_WHAT IS REQUIRED_. Begin at the line containing "μm 4.29 eV \\" in the data below and go on through the line containing "When the interface", repeating each line exactly; include both ends and no other line.
-------- EXERCISE INPUT --------
1. (101)-oriented tetragonal Bi16O25 surface (I-42m): ML-r2SCAN E_surf 0.39 J m⁻²
2. (30-1)-oriented monoclinic Ba2CaSn2N2 surface (P2_1/m): ML-r2SCAN E_surf 0.56 J m⁻²
3. (0001)-oriented hexagonal YFe3 surface (P6_3/mmc): ML-r2SCAN E_surf 1.76 J m⁻²
4. MgO (Pnnm), (010) surface: ML-r2SCAN E_surf 1.29 J m⁻²
5. (210)-oriented triclinic Ta8Sc3Pd2 surface (P-1): ML-r2SCAN E_surf 2.09 J m⁻²
6. (100)-oriented tetragonal MgBeSi2As4 surface (I-4): ML-r2SCAN E_surf 0.85 J m⁻²
7. (151)-oriented orthorhombic YFe surface (Cmcm): ML-r2SCAN E_surf 1.13 J m⁻²
8. (101)-oriented monoclinic FeF6 surface (C2/c): ML-r2SCAN+U E_surf 0.10 J m⁻²
9. (10-14)-oriented rhombohedral TlCu3In6SiTe13 surface (R3): ML-r2SCAN+rVV10 E_surf 0.41 J m⁻²
10. (10-11)-oriented trigonal LuAgS2 surface (P3m1): ML-r2SCAN E_surf 0.53 J m⁻²
11. (210)-oriented tetragonal V5Os4Ge10 surface (P4/mbm): ML-r2SCAN E_surf 1.56 J m⁻²
12. (0001)-oriented hexagonal K2Sc6Se9 surface (P6_3/mcm): ML-r2SCAN+rVV10 E_surf 0.40 J m⁻²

Output of a DFT surrogate.

Crystal & Space group & Case & Functional & Remark & Result \\
\hline
amorphous Hf70Al19La11 oxide & - & - & ML-r2SCAN+rVV10 & a learned potential made the glass & mean coordination of the cations 6.15 \\
monoclinic NbOI$_{2}$ & C2/m & at 300 K & ML-r2SCAN+rVV10 & - & frequency below which heat is carried (50%) 64.7 cm-1 \\
triclinic Sr$_{6}$MnIn(BCl$_{3}$)$_{6}$ & P$\bar{1}$ & - & ML-r2SCAN+U & - & Debye temperature of the mean phonon frequency 442 K \\
rhombohedral YZr$_{3}$Mn$_{3}$NbGa$_{4}$ & R$\bar{3}$m & - & ML-DFT-r2SCAN & - & width of hyperbolic range 0.000 eV \\
monoclinic ZnUTiO$_{6}$ & P2$_{1}$/c & - & ML-r2SCAN shifted to the HSE06 gap & - & onset of direct absorption at 10 per μm 4.29 eV \\
tetragonal Cs$_{5}$Te$_{3}$Os$_{2}$ClO & P$\bar{4}$2m & - & ML-r2SCAN+rVV10 & - & electron density of states mass 2.51 m_e \\
NiIrCl5 & P-1 & - & ML-r2SCAN+rVV10 & - & largest atomic moment 1.58 μB \\
MgSr4O5 & I4/m & - & ML-r2SCAN shifted to the HSE06 gap & - & onset of direct absorption at 10 per μm 5.60 eV \\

Properties predicted by machine learning for possibly hypothetical materials (not simulated directly).

hexagonal potassium fluoride (#194) was studied in ML-DFT-r2SCAN (remark: without LO-TO splitting), where its highest Γ-point phonon frequency equals 260 cm^-1.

Neural-network predictions for known or invented materials (not first-principles results).

We ran ML-r²SCAN on a (105)-oriented NbGa4 surface in I4/mmm and found that its work function is 4.27 eV.
When the calcium iodide (0001)/dicalcium silicide (001) heterojunction is calculated with ML-r²SCAN+rVV10 with HSE06 band edges, the valence offset (film less substrate) is -3.89 eV.
When CaPt3O9 in Cc is calculated with ML-r²SCAN+U, the bulk modulus is 119 GPa.
When strontium bismuth tantalate (100)/dinickel silicide (100) is calculated with ML-r²SCAN+rVV10 (remark: this method failed a lab check), the work of separation is 1.98 J/m².
When the interface of β-AlGaO3 with β-Ga2O3 on β-Al0.75Ga1.25O3(010) is calculated with an ML model of a dielectric-dependent hybrid with spin–orbit coupling (remark: this method failed a lab check), the electron barrier from the first layer into the second is -1.14 eV.
We ran ML-r²SCAN on the (210) surface of Pd3Ag2Se in P4132 and found that its work function is 4.66 eV.
We ran an ML model of a dielectric-dependent hybrid with spin–orbit coupling on the interface of strontium hafnate with bismuth scandate on BaTiO3(001) (remark: this method failed a lab check) and found that its electron barrier from the first layer into the second is -1.51 eV.
We ran ML-r²SCAN on Zn2TeO5 in C2/c and found that its hole mass is 2.48 m_e.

A fitted model's guesses for materials that may not exist (not first-principles results):

| compound | symmetry | system | functional | remark | ionization energy [eV] |
|---|---|---|---|---|---|
| Ag2 O7 S1 Se1 | C2/c | (1 0 0)-oriented surface | ML-r2SCAN | - | 6.61 |
| Al1 Ba2 O4 | Pnma | (2 1 0)-oriented surface | ML-r2SCAN | - | 4.86 |
| B2 C2 Mg1 | Pbcm | (1 0 0)-oriented surface | ML-r2SCAN+rVV10 | - | 2.57 |
| Pr1 Te4 Tl1 | P4/nbm | (1 0 1)-oriented surface | ML-r2SCAN | 4f levels left out | 4.57 |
--------
_SOLUTION TO THIS PROBLEM_.
monoclinic ZnUTiO$_{6}$ & P2$_{1}$/c & - & ML-r2SCAN shifted to the HSE06 gap & - & onset of direct absorption at 10 per μm 4.29 eV \\
tetragonal Cs$_{5}$Te$_{3}$Os$_{2}$ClO & P$\bar{4}$2m & - & ML-r2SCAN+rVV10 & - & electron density of states mass 2.51 m_e \\
NiIrCl5 & P-1 & - & ML-r2SCAN+rVV10 & - & largest atomic moment 1.58 μB \\
MgSr4O5 & I4/m & - & ML-r2SCAN shifted to the HSE06 gap & - & onset of direct absorption at 10 per μm 5.60 eV \\

Properties predicted by machine learning for possibly hypothetical materials (not simulated directly).

hexagonal potassium fluoride (#194) was studied in ML-DFT-r2SCAN (remark: without LO-TO splitting), where its highest Γ-point phonon frequency equals 260 cm^-1.

Neural-network predictions for known or invented materials (not first-principles results).

We ran ML-r²SCAN on a (105)-oriented NbGa4 surface in I4/mmm and found that its work function is 4.27 eV.
When the calcium iodide (0001)/dicalcium silicide (001) heterojunction is calculated with ML-r²SCAN+rVV10 with HSE06 band edges, the valence offset (film less substrate) is -3.89 eV.
When CaPt3O9 in Cc is calculated with ML-r²SCAN+U, the bulk modulus is 119 GPa.
When strontium bismuth tantalate (100)/dinickel silicide (100) is calculated with ML-r²SCAN+rVV10 (remark: this method failed a lab check), the work of separation is 1.98 J/m².
When the interface of β-AlGaO3 with β-Ga2O3 on β-Al0.75Ga1.25O3(010) is calculated with an ML model of a dielectric-dependent hybrid with spin–orbit coupling (remark: this method failed a lab check), the electron barrier from the first layer into the second is -1.14 eV.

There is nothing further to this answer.